◆ What you need to do
Would you set down every entry again, exactly as written?

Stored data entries
....

ML estimates for materials that may not exist.

ML-r2SCAN with hybrid band edges run on amorphous Zr₀.₈Mg₀.₂O₁.₈/GaN insulator-semiconductor interface (remark: a learned potential made the glass; this method failed a lab check) finished: electron barrier height = 1.5 eV
ML-r2SCAN with hybrid band edges run on amorphous Sn₀.₇Ta₀.₃O₂.₁₅/4H-SiC insulator-semiconductor interface (remark: a learned potential made the glass; this method failed a lab check) finished: electron barrier height = -1.1 eV
ML-r2SCAN with hybrid band edges run on amorphous Y0.7Sc0.3O1.09N0.27 on InAs (remark: a learned potential made the glass; this method failed a lab check) finished: electron barrier height = 2.8 eV
ML-r2SCAN with hybrid band edges run on amorphous Ti₀.₈Sc₀.₂O₁.₉/4H-SiC insulator-semiconductor interface (remark: a learned potential made the glass; this method failed a lab check) finished: electron barrier height = -0.4 eV
ML-r2SCAN with hybrid band edges run on amorphous HfO₂/Ga₂AsSb insulator-semiconductor interface (remark: a learned potential made the glass; this method failed a lab check) finished: electron barrier height = 2.5 eV
ML-r2SCAN with hybrid band edges run on amorphous La₀.₇B₀.₃O₁.₅/GaN insulator-semiconductor interface (remark: a learned potential made the glass; this method failed a lab check) finished: electron barrier height = 2.2 eV
ML-r2SCAN with hybrid band edges run on amorphous TiZrO₄/1L-MoTe₂ insulator-semiconductor interface (remark: a learned potential made the glass; this method failed a lab check) finished: electron barrier height = 0.4 eV
ML-r2SCAN with hybrid band edges run on amorphous Hf₀.₆Er₀.₄O₁.₁N₀.₄₇/GaN insulator-semiconductor interface (remark: a learned potential made the glass; this method failed a lab check; 4f levels left out) finished: electron barrier height = 1.2 eV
# A fitted model's guesses for real and hypothetical materials

Calculations on the (01-18) surface of TaNbNi2C4 [R-3m] with ML-r2SCAN meta-GGA yield a workfunction of 4.32 eV.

* Ba2SnO4 in P42/ncm, neutral Sn vacancy, Sn-rich: ML-DFT-r2SCAN E_f 10.1 eV
* a-Al29Ge5Se56S10 (at.%): ML-r2SCAN+rVV10 (remark: a learned potential made the glass) modulus of elasticity 31 GPa
* PdTi15Sn4O40 in #2, antimony dopant on a tin site: ML-DD-RSH-CAM (remark: further charges may be stable) (0/−) defect level above the top of the valence band 3.5 eV
* AgRhS2 in #11: ML-DFT-r2SCAN isotropic average of the lattice thermal conductivity tensor at 300 K without isotopic disorder (phonon Boltzmann equation, r2SCAN meta-GGA) 12 W m⁻¹ K⁻¹
* Ag2B2Te3Se in P-3m1: ML-r2SCAN+rVV10, without spin-orbit coupling average electron effective mass 0.3 m0
* RbKHfS3 in C2/c, S on Rb's site: ML-DFT-HSE06 (remark: further charges may be stable) (+/0) defect level above the top of the valence band 0.9 eV
* LaGaO3 (lanthanum gallate) in #62: ML-r2SCAN, quasi-harmonic to first order average linear CTE at 300 K (r2SCAN) 9 ppm/K
* SbGe2P3 in P21/m: ML-DFT-r2SCAN (remark: without LO-TO splitting) highest Γ-point phonon frequency 378 cm^-1
* BaPd5Bi2 in #71: ML-DFT-r2SCAN plasma frequency ωp 3.6 eV
* a-Ti0.44Si0.4Al0.16O1.3N0.41: ML-DFT-HSE06 (remark: a learned potential made the glass) estimated band gap including tail states 3.1 eV
* IrAs2 in Fd-3: ML-DFT-r2SCAN static k value 24
* orthorhombic ScAlN2(110) [wurtzite (10-10)] grown on tetragonal AgAlSe2(101): ML-r2SCAN+rVV10 with HSE06 band edges barrier height for holes going from the film to the substrate -0.7 eV
* Ba2SbVO6 in Cmc21: ML-DFT-r2SCAN static k value 12
* Sm(CN2)Cl in #11: ML-DFT-HSE06 (remark: 4f levels left out) estimated VBM–CBM gap 4.5 eV
* Al3Ga3Si6Te5S5 in #160: ML-r2SCAN+rVV10 estimated VBM–CBM gap 0.8 eV
* crystalline MoRe/a-HfO2 interface, interfacial oxygen 4.5 nm⁻²: ML-DFT-r2SCAN (remark: a learned potential made the glass) rigid work of separation 2.9 J m-2
* In2TeO6 (indium tellurate) in #150, fluorine dopant on an oxygen site: ML-DFT-HSE06 (remark: further charges may be stable) (+/0) defect level above the top of the valence band 3.1 eV
* TlScO2 in #88: ML-r2SCAN+rVV10 rigidity modulus 21 GPa
* monoclinic Al2O3(100) grown on orthorhombic ZnGeN2(010): ML-r2SCAN+rVV10 with HSE06 band edges barrier height for holes going from the film to the substrate -1.4 eV
* BeGa2Se4 in #62: ML-DFT-r2SCAN E_form -0.7 eV per atom
* NbIr/AlGaSb2(001) metal-semiconductor junction: ML-r2SCAN with HSE06 band edges (remark: this method failed a lab check) Schottky barrier Φn 0.5 eV
* Y3NiCr3(20-1) surface in #12: an ML model of the study of adsorption in HSE06 (starting from r2SCAN's structures) adsorption energy E_ads of C at the HSE06 level 1.2 eV
* TiPdSi in Pnma, (210) surface: ML-RPBE Ead of S using RPBE -1.9 eV
* amorphous Hf69Sc31 oxide: ML-DFT-r2SCAN (remark: a learned potential made the glass) total dielectric constant (electronic + ionic) 20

....

◆ Task answer
ML estimates for materials that may not exist.

ML-r2SCAN with hybrid band edges run on amorphous Zr₀.₈Mg₀.₂O₁.₈/GaN insulator-semiconductor interface (remark: a learned potential made the glass; this method failed a lab check) finished: electron barrier height = 1.5 eV
ML-r2SCAN with hybrid band edges run on amorphous Sn₀.₇Ta₀.₃O₂.₁₅/4H-SiC insulator-semiconductor interface (remark: a learned potential made the glass; this method failed a lab check) finished: electron barrier height = -1.1 eV
ML-r2SCAN with hybrid band edges run on amorphous Y0.7Sc0.3O1.09N0.27 on InAs (remark: a learned potential made the glass; this method failed a lab check) finished: electron barrier height = 2.8 eV
ML-r2SCAN with hybrid band edges run on amorphous Ti₀.₈Sc₀.₂O₁.₉/4H-SiC insulator-semiconductor interface (remark: a learned potential made the glass; this method failed a lab check) finished: electron barrier height = -0.4 eV
ML-r2SCAN with hybrid band edges run on amorphous HfO₂/Ga₂AsSb insulator-semiconductor interface (remark: a learned potential made the glass; this method failed a lab check) finished: electron barrier height = 2.5 eV
ML-r2SCAN with hybrid band edges run on amorphous La₀.₇B₀.₃O₁.₅/GaN insulator-semiconductor interface (remark: a learned potential made the glass; this method failed a lab check) finished: electron barrier height = 2.2 eV
ML-r2SCAN with hybrid band edges run on amorphous TiZrO₄/1L-MoTe₂ insulator-semiconductor interface (remark: a learned potential made the glass; this method failed a lab check) finished: electron barrier height = 0.4 eV
ML-r2SCAN with hybrid band edges run on amorphous Hf₀.₆Er₀.₄O₁.₁N₀.₄₇/GaN insulator-semiconductor interface (remark: a learned potential made the glass; this method failed a lab check; 4f levels left out) finished: electron barrier height = 1.2 eV
# A fitted model's guesses for real and hypothetical materials

Calculations on the (01-18) surface of TaNbNi2C4 [R-3m] with ML-r2SCAN meta-GGA yield a workfunction of 4.32 eV.

* Ba2SnO4 in P42/ncm, neutral Sn vacancy, Sn-rich: ML-DFT-r2SCAN E_f 10.1 eV
* a-Al29Ge5Se56S10 (at.%): ML-r2SCAN+rVV10 (remark: a learned potential made the glass) modulus of elasticity 31 GPa
* PdTi15Sn4O40 in #2, antimony dopant on a tin site: ML-DD-RSH-CAM (remark: further charges may be stable) (0/−) defect level above the top of the valence band 3.5 eV
* AgRhS2 in #11: ML-DFT-r2SCAN isotropic average of the lattice thermal conductivity tensor at 300 K without isotopic disorder (phonon Boltzmann equation, r2SCAN meta-GGA) 12 W m⁻¹ K⁻¹
* Ag2B2Te3Se in P-3m1: ML-r2SCAN+rVV10, without spin-orbit coupling average electron effective mass 0.3 m0
* RbKHfS3 in C2/c, S on Rb's site: ML-DFT-HSE06 (remark: further charges may be stable) (+/0) defect level above the top of the valence band 0.9 eV
* LaGaO3 (lanthanum gallate) in #62: ML-r2SCAN, quasi-harmonic to first order average linear CTE at 300 K (r2SCAN) 9 ppm/K
* SbGe2P3 in P21/m: ML-DFT-r2SCAN (remark: without LO-TO splitting) highest Γ-point phonon frequency 378 cm^-1
* BaPd5Bi2 in #71: ML-DFT-r2SCAN plasma frequency ωp 3.6 eV
* a-Ti0.44Si0.4Al0.16O1.3N0.41: ML-DFT-HSE06 (remark: a learned potential made the glass) estimated band gap including tail states 3.1 eV
* IrAs2 in Fd-3: ML-DFT-r2SCAN static k value 24
* orthorhombic ScAlN2(110) [wurtzite (10-10)] grown on tetragonal AgAlSe2(101): ML-r2SCAN+rVV10 with HSE06 band edges barrier height for holes going from the film to the substrate -0.7 eV
* Ba2SbVO6 in Cmc21: ML-DFT-r2SCAN static k value 12
* Sm(CN2)Cl in #11: ML-DFT-HSE06 (remark: 4f levels left out) estimated VBM–CBM gap 4.5 eV
* Al3Ga3Si6Te5S5 in #160: ML-r2SCAN+rVV10 estimated VBM–CBM gap 0.8 eV
* crystalline MoRe/a-HfO2 interface, interfacial oxygen 4.5 nm⁻²: ML-DFT-r2SCAN (remark: a learned potential made the glass) rigid work of separation 2.9 J m-2
* In2TeO6 (indium tellurate) in #150, fluorine dopant on an oxygen site: ML-DFT-HSE06 (remark: further charges may be stable) (+/0) defect level above the top of the valence band 3.1 eV
* TlScO2 in #88: ML-r2SCAN+rVV10 rigidity modulus 21 GPa
* monoclinic Al2O3(100) grown on orthorhombic ZnGeN2(010): ML-r2SCAN+rVV10 with HSE06 band edges barrier height for holes going from the film to the substrate -1.4 eV
* BeGa2Se4 in #62: ML-DFT-r2SCAN E_form -0.7 eV per atom
* NbIr/AlGaSb2(001) metal-semiconductor junction: ML-r2SCAN with HSE06 band edges (remark: this method failed a lab check) Schottky barrier Φn 0.5 eV
* Y3NiCr3(20-1) surface in #12: an ML model of the study of adsorption in HSE06 (starting from r2SCAN's structures) adsorption energy E_ads of C at the HSE06 level 1.2 eV
* TiPdSi in Pnma, (210) surface: ML-RPBE Ead of S using RPBE -1.9 eV
* amorphous Hf69Sc31 oxide: ML-DFT-r2SCAN (remark: a learned potential made the glass) total dielectric constant (electronic + ionic) 20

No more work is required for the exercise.